*TASK DIRECTIONS*:
Find the lines of the data below that include "Lattice". Report their number only.

*EXERCISE DATA*:
▽
Relaxed structures: Fm-3m RbI(100) on P63/mmc Li3P(0001)

3 cells of RbI(100) on 5 of Li3P(0001), with [001] along [1-100]; the film is strained by −0.1% and −3.8% in the plane and +0.4% along its normal. The learned potential PET-MAD placed the film on the substrate, for up to three pairs of terminations. DFT then relaxed up to 6 Å on each side of the interface, with the rest of the substrate held and the rest of the film rigid, and the same atoms of each slab alone.

The interface (15 I, 90 Li, 30 P and 15 Rb atoms), relaxed in r2SCAN+rVV10:
150
Lattice="0 7.3111 0 -10.5526 -3.6555 0 0 0 51.84" pbc="T T F"
Li -8.441 -2.435 6.759
Li -10.551 1.22 6.759
Li -6.33 1.22 6.759
Li -2.109 1.22 6.759
Li -4.22 4.876 6.759
P -6.332 -1.218 7.894
P -8.443 2.437 7.894
P -4.222 2.437 7.894
P -0.001 2.437 7.894
P -2.111 6.093 7.894
Li -8.443 0 8.007
Li -4.221 0 8.007
Li 0 0 8.007
Li -6.332 3.655 8.007
Li -2.111 3.655 8.007
Li -8.444 -2.437 9.183
Li -6.333 1.218 9.183
Li -2.112 1.218 9.183
Li -4.223 4.874 9.183
Li -0.002 4.874 9.183
Li -6.334 -1.218 10.418
Li -8.444 2.437 10.418
Li -4.223 2.437 10.418
Li -0.002 2.437 10.418
Li -2.113 6.093 10.418
P -8.442 -2.437 11.657
Li -8.442 0 11.657
Li -4.221 0 11.657
Li 0 0 11.657
P -6.332 1.219 11.657
P -2.111 1.219 11.657
Li -6.332 3.656 11.657
Li -2.111 3.656 11.657
P -4.221 4.874 11.657
P 0 4.874 11.657
Li -6.332 -1.218 12.908
Li -8.442 2.437 12.908
Li -4.221 2.437 12.908
Li 0 2.437 12.908
Li -2.111 6.093 12.908
Li -8.442 -2.437 14.172
Li -6.332 1.219 14.172
Li -2.111 1.219 14.172
Li -4.221 4.874 14.172
Li 0 4.874 14.172
P -6.332 -1.218 15.424
Li -8.442 0 15.424
Li -4.221 0 15.424
Li 0 0 15.424
P -8.442 2.437 15.424
P -4.221 2.437 15.424
P 0 2.437 15.424
Li -6.332 3.656 15.424
Li -2.111 3.656 15.424
P -2.111 6.093 15.424
Li -8.442 -2.437 16.675
Li -6.332 1.219 16.675
Li -2.111 1.219 16.675
Li -4.221 4.874 16.675
Li 0 4.874 16.675
Li -6.332 -1.218 17.939
Li -8.442 2.437 17.939
Li -4.221 2.437 17.939
Li 0 2.437 17.939
Li -2.111 6.093 17.939
P -8.442 -2.437 19.19
Li -8.442 0 19.19
Li -4.221 0 19.19
Li 0 0 19.19
P -6.332 1.219 19.19
P -2.111 1.219 19.19
Li -6.332 3.656 19.19
Li -2.111 3.656 19.19
P -4.221 4.874 19.19
P 0 4.874 19.19
Li -6.332 -1.218 20.442
Li -8.442 2.437 20.442
Li -4.221 2.437 20.442
Li 0 2.437 20.442
Li -2.111 6.093 20.442
Li -8.442 -2.437 21.706
Li -6.332 1.219 21.706
Li -2.111 1.219 21.706
Li -4.221 4.874 21.706
Li 0 4.874 21.706
Li -4.223 0.008 22.835
P -6.327 -1.211 22.926
Li -8.44 -0.004 22.945
P -2.121 6.096 22.947
Li -0.012 7.305 22.932
P -8.449 2.439 22.952
P -4.225 2.434 22.958
P -0.002 2.436 22.953
Li -6.34 3.661 22.968
Li -2.108 3.655 22.975
Li -8.538 -2.448 24.214
Li -10.495 1.222 24.221
Li -6.334 1.235 24.188
Li -2.116 1.211 24.191
Li -4.218 4.907 24.157
Li -6.469 -1.324 25.387
Li -8.422 2.465 25.482
Li -0.064 2.473 25.486
Li -4.196 2.602 25.517
Li -1.996 5.993 25.461
Li -4.247 0.008 25.935
P -4.236 4.941 26.637
Li -8.451 0.018 26.658
Li -0.018 0.023 26.698
P -6.339 1.208 26.682
P -2.136 1.232 26.689
P -8.441 -2.403 26.772
P -10.549 1.255 26.789
Li -6.285 3.658 26.817
Li -2.165 3.692 26.882
Li -6.041 -1.067 27.714
Li -2.609 6.366 27.817
Li -4.253 1.572 27.928
Li -8.37 2.524 27.939
Li -0.027 2.534 27.956
Rb -7.748 -0.376 30.428
I -4.135 0.006 30.394
Rb -4.134 3.734 30.415
Rb -0.538 6.819 30.385
I -7.608 3.23 30.643
I -0.675 3.119 30.675
I -7.614 -0.319 34.103
Rb -4.104 -0.157 34.111
I -4.109 3.498 34.093
I -0.6 6.941 34.092
Rb -7.632 3.34 34.196
Rb -0.586 3.292 34.209
Rb -7.621 -0.284 37.797
I -4.103 -0.284 37.797
I -7.621 3.372 37.797
Rb -4.103 3.372 37.797
I -0.586 3.372 37.797
Rb -0.586 7.027 37.797
I -7.623 -0.283 41.466
Rb -4.093 -0.275 41.473
Rb -7.611 3.381 41.473
I -4.105 3.373 41.466
Rb -0.576 3.381 41.473
I -0.588 7.028 41.466
Rb -7.62 -0.281 45.125
I -4.103 -0.282 45.145
I -7.621 3.373 45.145
Rb -4.102 3.374 45.125
I -0.586 3.373 45.145
Rb -0.585 7.03 45.125

The strained slab of Fm-3m RbI(100) alone (15 I and 15 Rb atoms), relaxed in r2SCAN+rVV10:
30
Lattice="0 7.3111 0 -10.5526 -3.6555 0 0 0 28" pbc="T T F"
Rb -7.587 -0.284 6.686
I -4.069 -0.303 6.651
Rb -4.068 3.348 6.688
I -7.583 3.372 6.656
I -0.552 3.369 6.651
Rb -0.55 7.022 6.675
I -7.589 -0.29 10.345
Rb -4.075 -0.321 10.323
I -4.082 3.338 10.338
Rb -0.558 3.347 10.335
Rb -7.595 3.369 10.341
I -0.563 7.004 10.334
Rb -7.595 -0.314 14.002
I -4.078 -0.314 14.002
I -7.595 3.342 14.002
Rb -4.078 3.342 14.002
I -0.56 3.342 14.002
Rb -0.56 6.998 14.002
I -7.597 -0.313 17.671
Rb -4.067 -0.305 17.678
I -4.079 3.343 17.671
Rb -7.585 3.351 17.678
Rb -0.55 3.351 17.678
I -0.562 6.998 17.671
Rb -7.594 -0.311 21.329
I -4.078 -0.312 21.349
I -7.595 3.344 21.349
Rb -4.077 3.344 21.329
I -0.56 3.344 21.349
Rb -0.559 7 21.329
△
*WRITTEN REPLY*:
2